• [EXERCISE GOAL]: The response must consist of the lines below from the one with "Mg -5.918 -5.914 23.431" through the one with "O -1.48 -1.483 23.478", exactly as they appear and with both ends kept.

══ GIVEN RECORDS ══

Relaxed structures: I41/amd Sn(101) on Fm-3m MgO(100)

4 cells of Sn(101) on 9 of MgO(100), with [1-1-1] along [011]; the film is strained by +2.7% and −1.1% in the plane and −0.4% along its normal. The learned potential PET-MAD placed the film on the substrate, for up to three pairs of terminations. DFT then relaxed up to 6 Å on each side of the interface, with the rest of the substrate held and the rest of the film rigid, and the same atoms of each slab alone.

The interface (Mg81O81Sn40), relaxed in r2SCAN+rVV10:
202
Lattice="-8.8772 0 0 -2.9591 -8.8772 0 0 0 44.8" pbc="T T F"
O -10.359 -7.398 6.657
O -7.4 -7.398 6.657
O -4.441 -7.398 6.657
Mg -8.88 -5.918 6.673
Mg -5.921 -5.918 6.673
Mg -2.962 -5.918 6.673
O -7.4 -4.439 6.657
O -4.441 -4.439 6.657
O -1.482 -4.439 6.657
Mg -8.88 -2.959 6.673
Mg -5.921 -2.959 6.673
Mg -2.962 -2.959 6.673
O -7.4 -1.48 6.657
O -4.441 -1.48 6.657
O -1.482 -1.48 6.657
Mg -5.921 0 6.673
Mg -2.962 0 6.673
Mg -0.003 0 6.673
Mg -10.359 -7.398 8.761
Mg -7.4 -7.398 8.761
Mg -4.441 -7.398 8.761
O -8.88 -5.919 8.78
O -5.921 -5.919 8.78
O -2.962 -5.919 8.78
Mg -7.4 -4.439 8.761
Mg -4.441 -4.439 8.761
Mg -1.482 -4.439 8.761
O -8.88 -2.96 8.78
O -5.921 -2.96 8.78
O -2.962 -2.96 8.78
Mg -7.4 -1.48 8.761
Mg -4.441 -1.48 8.761
Mg -1.482 -1.48 8.761
O -5.921 -0.001 8.78
O -2.962 -0.001 8.78
O -0.003 -0.001 8.78
O -10.358 -7.398 10.873
O -7.4 -7.398 10.873
O -4.44 -7.398 10.873
Mg -8.879 -5.918 10.855
Mg -5.92 -5.918 10.855
Mg -2.961 -5.918 10.855
O -7.4 -4.439 10.873
O -4.44 -4.439 10.873
O -1.481 -4.439 10.873
Mg -8.879 -2.959 10.855
Mg -5.92 -2.959 10.855
Mg -2.961 -2.959 10.855
O -7.4 -1.48 10.873
O -4.44 -1.48 10.873
O -1.481 -1.48 10.873
Mg -5.92 0 10.855
Mg -2.961 0 10.855
Mg -0.002 0 10.855
Mg -10.357 -7.398 12.956
Mg -7.398 -7.398 12.956
Mg -4.439 -7.398 12.956
O -8.877 -5.918 12.956
O -5.918 -5.918 12.956
O -2.959 -5.918 12.956
Mg -7.398 -4.439 12.956
Mg -4.439 -4.439 12.956
Mg -1.48 -4.439 12.956
O -8.877 -2.959 12.956
O -5.918 -2.959 12.956
O -2.959 -2.959 12.956
Mg -7.398 -1.48 12.956
Mg -4.439 -1.48 12.956
Mg -1.48 -1.48 12.956
O -5.918 0 12.956
O -2.959 0 12.956
O 0 0 12.956
O -10.357 -7.398 15.048
O -7.398 -7.398 15.048
O -4.439 -7.398 15.048
Mg -8.877 -5.918 15.048
Mg -5.918 -5.918 15.048
Mg -2.959 -5.918 15.048
O -7.398 -4.439 15.048
O -4.439 -4.439 15.048
O -1.48 -4.439 15.048
Mg -8.877 -2.959 15.048
Mg -5.918 -2.959 15.048
Mg -2.959 -2.959 15.048
O -7.398 -1.48 15.048
O -4.439 -1.48 15.048
O -1.48 -1.48 15.048
Mg -5.918 0 15.048
Mg -2.959 0 15.048
Mg 0 0 15.048
Mg -10.357 -7.398 17.14
Mg -7.398 -7.398 17.14
Mg -4.439 -7.398 17.14
O -8.877 -5.918 17.14
O -5.918 -5.918 17.14
O -2.959 -5.918 17.14
Mg -7.398 -4.439 17.14
Mg -4.439 -4.439 17.14
Mg -1.48 -4.439 17.14
O -8.877 -2.959 17.14
O -5.918 -2.959 17.14
O -2.959 -2.959 17.14
Mg -7.398 -1.48 17.14
Mg -4.439 -1.48 17.14
Mg -1.48 -1.48 17.14
O -5.918 0 17.14
O -2.959 0 17.14
O 0 0 17.14
O -10.357 -7.399 19.244
O -7.398 -7.399 19.243
O -4.437 -7.399 19.244
Mg -8.878 -5.919 19.242
Mg -5.918 -5.919 19.242
Mg -2.958 -5.919 19.242
O -7.399 -4.439 19.243
O -4.438 -4.439 19.242
O -1.479 -4.439 19.243
Mg -8.877 -2.959 19.242
Mg -5.918 -2.959 19.242
Mg -2.958 -2.959 19.242
O -7.398 -1.479 19.244
O -4.439 -1.479 19.243
O -1.478 -1.479 19.244
Mg -5.919 0 19.242
Mg -2.958 0 19.242
Mg 0 0 19.243
Mg -10.356 -7.397 21.35
Mg -7.397 -7.398 21.348
O -8.88 -5.921 21.344
O -5.917 -5.919 21.339
O -2.957 -5.923 21.346
Mg -10.356 -4.44 21.349
Mg -7.399 -4.439 21.345
Mg -4.438 -4.44 21.342
O -8.876 -2.955 21.347
O -5.92 -2.957 21.341
O -2.957 -2.96 21.341
Mg -7.397 -1.48 21.349
Mg -4.437 -1.479 21.348
Mg -1.48 -1.481 21.35
O -2.956 -0.001 21.344
Mg -4.439 -7.4 21.351
O -8.873 -0.001 21.358
O -5.924 0.001 21.35
Mg -5.923 -8.874 23.444
Mg -8.867 -5.91 23.443
Mg -5.918 -5.914 23.431
Mg -2.97 -5.909 23.441
O -7.397 -4.438 23.449
Mg -8.88 -2.971 23.445
Mg -5.906 -2.972 23.43
Mg -2.966 -2.969 23.436
O -4.437 -1.48 23.45
Mg -5.904 -0.002 23.448
Mg -2.967 -8.875 23.462
O -10.354 -7.395 23.501
O -7.4 -7.398 23.456
O -4.439 -7.4 23.466
O -10.356 -4.441 23.456
O -4.439 -4.44 23.452
O -7.396 -1.48 23.491
O -1.48 -1.483 23.478
Sn -10.491 -6.635 26.487
Sn -6.815 -2.099 26.464
Sn -6.086 -6.572 26.63
Sn -2.353 -2.095 26.557
Sn -8.265 -4.679 27.007
Sn -3.772 -4.729 27.023
Sn -8.969 -0.289 27.118
Sn -4.552 -0.26 27.075
Sn -9.203 -7.638 29.046
Sn -9.931 -3.22 29.035
Sn -5.49 -3.22 28.999
Sn -4.745 -7.662 29.058
Sn -7.05 -5.683 29.696
Sn -2.609 -5.687 29.705
Sn -7.767 -1.273 29.721
Sn -3.356 -1.271 29.723
Sn -8.008 -8.629 31.734
Sn -3.57 -8.629 31.734
Sn -8.748 -4.19 31.734
Sn -4.309 -4.19 31.734
Sn -10.245 -6.707 32.522
Sn -5.806 -6.707 32.522
Sn -6.546 -2.268 32.522
Sn -2.107 -2.268 32.522
Sn -7.565 -5.226 34.544
Sn -3.126 -5.226 34.544
Sn -8.304 -0.787 34.544
Sn -3.866 -0.787 34.544
Sn -9.069 -7.733 35.304
Sn -4.63 -7.733 35.304
Sn -9.808 -3.295 35.304
Sn -5.37 -3.295 35.304
Sn -10.888 -6.185 37.25
Sn -6.45 -6.185 37.25
Sn -7.189 -1.747 37.25
Sn -2.751 -1.747 37.25
Sn -7.89 -8.75 37.927
Sn -3.452 -8.75 37.927
Sn -8.63 -4.311 37.927
Sn -4.191 -4.311 37.927

The strained slab of I41/amd Sn(101) alone (Sn40), relaxed in r2SCAN+rVV10:
40
Lattice="-8.8772 0 0 -2.9591 -8.8772 0 0 0 25.6" pbc="T T F"
Sn -10.477 -6.621 7.159
Sn -6.062 -6.58 7.241
Sn -6.792 -2.168 7.198
Sn -2.374 -2.148 7.239
Sn -3.749 -4.756 7.809
Sn -8.24 -4.736 7.807
Sn -8.947 -0.311 7.821
Sn -4.54 -0.28 7.791
Sn -9.242 -7.653 9.73
Sn -4.781 -7.677 9.743
Sn -5.524 -3.243 9.722
Sn -1.089 -3.22 9.749
Sn -3.388 -1.274 10.445
Sn -7.068 -5.722 10.454
Sn -2.642 -5.709 10.467
Sn -7.796 -1.277 10.465
Sn -8.067 -8.659 12.468
Sn -3.628 -8.659 12.468
Sn -8.806 -4.221 12.468
Sn -4.368 -4.221 12.468
Sn -10.303 -6.737 13.255
Sn -5.865 -6.737 13.255
Sn -6.604 -2.299 13.255
Sn -2.166 -2.299 13.255
Sn -7.623 -5.256 15.277
Sn -3.185 -5.256 15.277
Sn -8.363 -0.817 15.277
Sn -3.924 -0.817 15.277
Sn -9.127 -7.764 16.038
Sn -4.688 -7.764 16.038
Sn -9.867 -3.325 16.038
Sn -5.428 -3.325 16.038
Sn -10.947 -6.216 17.984
Sn -6.508 -6.216 17.984
Sn -7.248 -1.777 17.984
Sn -2.809 -1.777 17.984
Sn -7.949 -8.78 18.661
Sn -3.51 -8.78 18.661
Sn -8.688 -4.342 18.661
Sn -4.25 -4.342 18.661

═══

• [RESULT FOR THIS TASK]:
Mg -5.918 -5.914 23.431
Mg -2.97 -5.909 23.441
O -7.397 -4.438 23.449
Mg -8.88 -2.971 23.445
Mg -5.906 -2.972 23.43
Mg -2.966 -2.969 23.436
O -4.437 -1.48 23.45
Mg -5.904 -0.002 23.448
Mg -2.967 -8.875 23.462
O -10.354 -7.395 23.501
O -7.4 -7.398 23.456
O -4.439 -7.4 23.466
O -10.356 -4.441 23.456
O -4.439 -4.44 23.452
O -7.396 -1.48 23.491
O -1.48 -1.483 23.478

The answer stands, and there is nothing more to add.